Task item:
When you reach the line containing "Si 14.295 -12.931 0.683" in the data below, begin returning lines exactly as written, and stop once the line containing "Si 6.141 -10.215 6.128" has been returned.

Data for the task:
Si 10.193 -11.564 15.667
Si 15.653 -11.57 15.661
Si 2.044 -8.846 15.658
Si 7.486 -8.846 15.651
Si 12.929 -8.847 15.653
Si 4.765 -6.125 15.652
Si 10.208 -6.126 15.651
Si 15.647 -6.111 15.666
Si 2.044 -3.41 15.661
Si 7.486 -3.403 15.652
Si 12.928 -3.403 15.652
Si 4.764 -0.682 15.654
Si 10.208 -0.682 15.652
Si 15.653 -0.684 15.657

A periodic cell (ScSi215, charge +1), relaxed in HSE06:
216
Lattice="16.3327 0 0 0 0 16.3327 0 -16.3327 0" pbc="T T T"
Si 0.682 -15.653 0.678
Si 6.111 -15.654 0.667
Si 11.57 -15.656 0.683
Si 3.414 -12.927 0.681
Si 8.854 -12.933 0.696
Si 14.295 -12.931 0.683
Si 0.686 -10.199 0.676
Si 6.128 -10.207 0.684
Si 11.572 -10.215 0.696
Si 3.403 -7.481 0.676
Si 8.846 -7.489 0.684
Si 14.293 -7.472 0.667
Si 0.678 -4.753 0.663
Si 6.12 -4.764 0.676
Si 11.566 -4.774 0.681
Si 3.392 -2.039 0.663
Si 8.838 -2.047 0.675
Si 14.292 -2.043 0.678
Si 4.782 -14.287 2.036
Si 15.655 -14.292 2.04
Si 2.052 -11.558 2.032
Si 7.492 -11.57 2.047
Si 10.209 -8.852 2.047
Si 4.766 -8.843 2.038
Si 15.658 -8.835 2.03
Si 2.039 -6.117 2.027
Si 7.482 -6.127 2.038
Si 12.927 -6.143 2.036
Si 4.756 -3.4 2.027
Si 10.197 -3.413 2.032
Si 15.653 -3.405 2.035
Si 2.044 -0.681 2.035
Si 7.474 -0.686 2.03
Si 12.932 -0.683 2.04
Si 10.221 -14.299 2.056
Si 12.938 -11.582 2.056
Si 3.428 -15.655 3.377
Si 8.839 -15.656 3.395
Si 14.307 -15.668 3.404
Si 0.703 -12.936 3.384
Si 6.141 -12.933 3.41
Si 11.584 -12.945 3.434
Si 3.413 -10.207 3.402
Si 8.853 -10.214 3.408
Si 14.295 -10.2 3.395
Si 0.686 -7.481 3.393
Si 6.128 -7.489 3.402
Si 11.572 -7.502 3.41
Si 3.403 -4.764 3.392
Si 8.846 -4.774 3.401
Si 14.294 -4.789 3.377
Si 11.575 -2.064 3.384
Si 0.686 -2.047 3.396
Si 6.12 -2.047 3.393
Si 2.088 -14.284 4.726
Si 15.706 -11.538 4.733
Si 12.923 -3.449 4.726
Si 10.177 -0.734 4.733
Si 7.5 -14.299 4.777
Si 12.96 -14.321 4.796
Si 4.778 -11.567 4.762
Si 10.217 -11.578 4.773
Si 7.492 -8.853 4.764
Si 12.938 -8.861 4.777
Si 2.052 -8.837 4.753
Si 4.764 -6.125 4.755
Si 10.206 -6.139 4.762
Si 15.653 -6.131 4.756
Si 2.046 -3.407 4.757
Si 7.476 -3.413 4.753
Si 4.77 -0.682 4.756
Si 15.663 -0.691 4.764
Si 11.558 -15.761 6.114
Si 0.752 -15.658 6.064
Si 6.127 -15.656 6.126
Si 3.418 -12.925 6.12
Si 8.878 -12.945 6.139
Si 14.4 -12.919 6.114
Si 0.703 -10.189 6.131
Si 6.141 -10.215 6.128
Si 11.584 -10.239 6.139
Si 3.414 -7.486 6.122
Si 8.854 -7.502 6.128
Si 14.295 -7.488 6.126
Si 0.691 -4.777 6.114
Si 6.125 -4.774 6.122
Si 11.564 -4.779 6.12
Si 3.416 -2.052 6.114
Si 8.828 -2.064 6.131
Si 14.297 -2.113 6.064
Si 4.77 -14.289 7.484
Si 10.241 -14.321 7.516
Si 15.869 -14.33 7.525
Si 7.5 -11.582 7.493
Si 12.96 -11.602 7.516
Si 2.088 -11.531 7.479
Si 10.221 -8.861 7.493
Si 4.782 -8.841 7.482
Si 15.655 -8.846 7.487
Si 2.045 -6.13 7.481
Si 7.48 -6.143 7.482
Si 12.928 -6.131 7.484
Si 4.769 -3.406 7.481
Si 10.17 -3.449 7.479
Si 15.651 -3.424 7.464
Si 12.969 -0.897 7.525
Si 2.063 -0.679 7.464
Si 7.485 -0.683 7.487
Sc 13.357 -14.718 7.913
Si 3.405 -15.646 8.841
Si 0.682 -7.483 8.848
Si 6.111 -7.472 8.849
Si 14.285 -4.766 8.841
Si 3.37 -4.731 8.836
Si 0.601 -1.962 8.792
Si 6.122 -2.043 8.848
Si 8.848 -15.668 8.862
Si 0.752 -12.869 8.853
Si 6.127 -12.931 8.85
Si 3.428 -10.183 8.85
Si 8.839 -10.2 8.851
Si 14.307 -10.209 8.862
Si 11.57 -7.488 8.85
Si 8.822 -4.789 8.85
Si 11.508 -2.113 8.853
Si 11.558 -12.919 8.956
Si 15.51 -0.538 10.066
Si 2.063 -14.269 10.207
Si 7.485 -14.292 10.211
Si 4.77 -11.562 10.209
Si 15.663 -11.569 10.219
Si 2.044 -8.841 10.209
Si 7.474 -8.835 10.213
Si 12.932 -8.846 10.211
Si 4.739 -6.1 10.202
Si 10.201 -6.131 10.209
Si 15.646 -6.122 10.202
Si 7.48 -3.405 10.209
Si 12.908 -3.424 10.207
Si 1.985 -3.346 10.182
Si 4.761 -0.675 10.202
Si 10.208 -0.691 10.219
Si 10.177 -11.538 10.261
Si 12.969 -14.33 10.425
Si 0.601 -15.597 11.49
Si 0.659 -4.734 11.548
Si 3.373 -2.02 11.548
Si 14.236 -1.962 11.49
Si 6.122 -15.653 11.57
Si 11.508 -15.658 11.64
Si 3.416 -12.919 11.579
Si 8.828 -12.936 11.592
Si 14.297 -12.869 11.64
Si 0.686 -10.201 11.575
Si 6.12 -10.199 11.574
Si 11.575 -10.189 11.592
Si 3.392 -7.468 11.566
Si 8.838 -7.481 11.574
Si 14.292 -7.483 11.57
Si 6.107 -4.753 11.566
Si 11.558 -4.777 11.579
Si 8.84 -2.047 11.575
Si 4.769 -14.286 12.933
Si 2.046 -11.563 12.934
Si 7.476 -11.558 12.941
Si 4.756 -8.833 12.928
Si 10.197 -8.837 12.941
Si 15.653 -8.841 12.933
Si 2.027 -6.1 12.916
Si 7.472 -6.117 12.928
Si 12.925 -6.13 12.933
Si 4.739 -3.388 12.916
Si 10.202 -3.407 12.934
Si 15.627 -3.346 12.873
Si 1.985 -0.655 12.873
Si 7.48 -0.681 12.933
Si 10.17 -14.284 12.977
Si 15.651 -14.269 12.952
Si 12.923 -11.531 12.977
Si 12.908 -0.679 12.952
Si 8.822 -15.655 14.316
Si 3.37 -15.642 14.258
Si 14.286 -15.646 14.293
Si 0.691 -12.919 14.305
Si 6.125 -12.927 14.302
Si 11.564 -12.925 14.306
Si 3.403 -10.197 14.291
Si 8.846 -10.207 14.301
Si 14.294 -10.183 14.316
Si 0.678 -7.468 14.281
Si 6.12 -7.481 14.291
Si 11.566 -7.486 14.302
Si 3.392 -4.753 14.281
Si 8.836 -4.764 14.291
Si 14.281 -4.731 14.258
Si 11.558 -2.052 14.305
Si 0.659 -2.02 14.261
Si 6.107 -2.039 14.281
Si 2.039 -8.833 15.644
Si 4.756 -6.117 15.645
Si 15.646 -6.1 15.627
Si 2.027 -3.388 15.627
Si 7.472 -3.4 15.644
Si 4.739 -0.675 15.627
Si 15.646 -0.675 15.65
Si 2.045 -14.286 15.657
Si 7.48 -14.288 15.67
Si 12.928 -14.289 15.659
Si 4.764 -11.56 15.652
Si 10.206 -11.567 15.666
Si 15.653 -11.562 15.659
Si 7.482 -8.843 15.654
Si 12.927 -8.841 15.67
Si 10.199 -6.125 15.652
Si 12.925 -3.406 15.657
Si 10.201 -0.682 15.659

A periodic cell (ScSi215, charge -1), relaxed in HSE06:
216
Lattice="16.3327 0 0 0 0 16.3327 0 -16.3327 0" pbc="T T T"
Si 0.68 -15.653 0.681
Si 6.121 -15.654 0.678
Si 11.569 -15.652 0.683
Si 3.403 -12.93 0.681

Reply to the exercise:
Si 14.295 -12.931 0.683
Si 0.686 -10.199 0.676
Si 6.128 -10.207 0.684
Si 11.572 -10.215 0.696
Si 3.403 -7.481 0.676
Si 8.846 -7.489 0.684
Si 14.293 -7.472 0.667
Si 0.678 -4.753 0.663
Si 6.12 -4.764 0.676
Si 11.566 -4.774 0.681
Si 3.392 -2.039 0.663
Si 8.838 -2.047 0.675
Si 14.292 -2.043 0.678
Si 4.782 -14.287 2.036
Si 15.655 -14.292 2.04
Si 2.052 -11.558 2.032
Si 7.492 -11.57 2.047
Si 10.209 -8.852 2.047
Si 4.766 -8.843 2.038
Si 15.658 -8.835 2.03
Si 2.039 -6.117 2.027
Si 7.482 -6.127 2.038
Si 12.927 -6.143 2.036
Si 4.756 -3.4 2.027
Si 10.197 -3.413 2.032
Si 15.653 -3.405 2.035
Si 2.044 -0.681 2.035
Si 7.474 -0.686 2.03
Si 12.932 -0.683 2.04
Si 10.221 -14.299 2.056
Si 12.938 -11.582 2.056
Si 3.428 -15.655 3.377
Si 8.839 -15.656 3.395
Si 14.307 -15.668 3.404
Si 0.703 -12.936 3.384
Si 6.141 -12.933 3.41
Si 11.584 -12.945 3.434
Si 3.413 -10.207 3.402
Si 8.853 -10.214 3.408
Si 14.295 -10.2 3.395
Si 0.686 -7.481 3.393
Si 6.128 -7.489 3.402
Si 11.572 -7.502 3.41
Si 3.403 -4.764 3.392
Si 8.846 -4.774 3.401
Si 14.294 -4.789 3.377
Si 11.575 -2.064 3.384
Si 0.686 -2.047 3.396
Si 6.12 -2.047 3.393
Si 2.088 -14.284 4.726
Si 15.706 -11.538 4.733
Si 12.923 -3.449 4.726
Si 10.177 -0.734 4.733
Si 7.5 -14.299 4.777
Si 12.96 -14.321 4.796
Si 4.778 -11.567 4.762
Si 10.217 -11.578 4.773
Si 7.492 -8.853 4.764
Si 12.938 -8.861 4.777
Si 2.052 -8.837 4.753
Si 4.764 -6.125 4.755
Si 10.206 -6.139 4.762
Si 15.653 -6.131 4.756
Si 2.046 -3.407 4.757
Si 7.476 -3.413 4.753
Si 4.77 -0.682 4.756
Si 15.663 -0.691 4.764
Si 11.558 -15.761 6.114
Si 0.752 -15.658 6.064
Si 6.127 -15.656 6.126
Si 3.418 -12.925 6.12
Si 8.878 -12.945 6.139
Si 14.4 -12.919 6.114
Si 0.703 -10.189 6.131
Si 6.141 -10.215 6.128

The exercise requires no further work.